● Work task
Go through each line of the records below and count those with the word "enthalpy". Give only the count.

● Supplied entries
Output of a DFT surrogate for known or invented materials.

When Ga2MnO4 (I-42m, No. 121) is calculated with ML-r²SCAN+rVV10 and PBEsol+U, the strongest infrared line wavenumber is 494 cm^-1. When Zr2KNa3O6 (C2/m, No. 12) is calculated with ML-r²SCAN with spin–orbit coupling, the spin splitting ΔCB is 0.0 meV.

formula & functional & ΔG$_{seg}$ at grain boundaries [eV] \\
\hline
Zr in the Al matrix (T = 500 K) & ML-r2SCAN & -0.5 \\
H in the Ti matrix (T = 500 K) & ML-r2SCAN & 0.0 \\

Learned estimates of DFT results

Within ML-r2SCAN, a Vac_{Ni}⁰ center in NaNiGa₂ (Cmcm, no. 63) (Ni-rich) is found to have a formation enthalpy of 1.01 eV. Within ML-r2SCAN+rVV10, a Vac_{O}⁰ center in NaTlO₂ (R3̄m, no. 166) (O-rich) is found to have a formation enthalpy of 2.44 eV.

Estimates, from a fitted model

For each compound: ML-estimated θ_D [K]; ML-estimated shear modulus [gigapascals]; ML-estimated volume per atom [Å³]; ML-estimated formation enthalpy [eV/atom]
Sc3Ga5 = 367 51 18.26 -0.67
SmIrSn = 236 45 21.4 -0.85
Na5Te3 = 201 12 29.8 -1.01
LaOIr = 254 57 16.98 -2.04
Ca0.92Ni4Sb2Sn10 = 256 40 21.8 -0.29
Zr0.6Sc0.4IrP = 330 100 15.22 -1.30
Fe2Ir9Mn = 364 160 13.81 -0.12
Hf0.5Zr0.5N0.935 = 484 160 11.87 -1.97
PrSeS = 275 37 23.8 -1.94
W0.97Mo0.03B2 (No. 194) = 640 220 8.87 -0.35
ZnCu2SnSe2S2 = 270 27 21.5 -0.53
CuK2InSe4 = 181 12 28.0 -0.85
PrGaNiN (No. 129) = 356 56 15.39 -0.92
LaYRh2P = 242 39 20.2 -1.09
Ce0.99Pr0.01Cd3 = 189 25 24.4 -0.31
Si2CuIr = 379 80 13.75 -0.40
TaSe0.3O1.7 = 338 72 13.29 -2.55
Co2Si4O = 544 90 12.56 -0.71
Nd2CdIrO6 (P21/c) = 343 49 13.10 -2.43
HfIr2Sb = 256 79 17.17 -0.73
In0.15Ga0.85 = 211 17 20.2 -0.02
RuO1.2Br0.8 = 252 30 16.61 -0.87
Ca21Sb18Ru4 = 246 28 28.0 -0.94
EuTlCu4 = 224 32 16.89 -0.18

● Result for this exercise
2